Instructions for the task: Locate each line in the records containing "found". Copy it.

· · · ·

Within ML-r²SCAN+rVV10, amorphous GeTeSe (atomic ratio Ge:Te:Se = 25:51:24) (remark: a learned potential made the glass) is found to have a formation energy E_f of -0.02 eV atom⁻¹.
Within ML-r²SCAN+U, Co2FeGeO6 (space group R3) (remark: without LO-TO splitting) is found to have a highest phonon wavenumber at q = 0 (without LO–TO splitting) of 688 cm⁻¹.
# Neural-network predictions for known or invented materials

ML-r²SCANh gives Mg2Ga3O8 in P-43m a static dielectric constant of 10.3.
ML-r²SCAN and r²SCAN+rVV10 gives CaBiS2Cl in P4/nmm a static dielectric constant of 73.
Estimates, from a fitted model

# ML-estimated lattice constant c [Å]; ML-estimated atomic volume Ω [Å³]
SP6H30F6O24 [No. 148]: 8.7 9.99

· · · ·

Completed exercise:
Within ML-r²SCAN+rVV10, amorphous GeTeSe (atomic ratio Ge:Te:Se = 25:51:24) (remark: a learned potential made the glass) is found to have a formation energy E_f of -0.02 eV atom⁻¹.
Within ML-r²SCAN+U, Co2FeGeO6 (space group R3) (remark: without LO-TO splitting) is found to have a highest phonon wavenumber at q = 0 (without LO–TO splitting) of 688 cm⁻¹.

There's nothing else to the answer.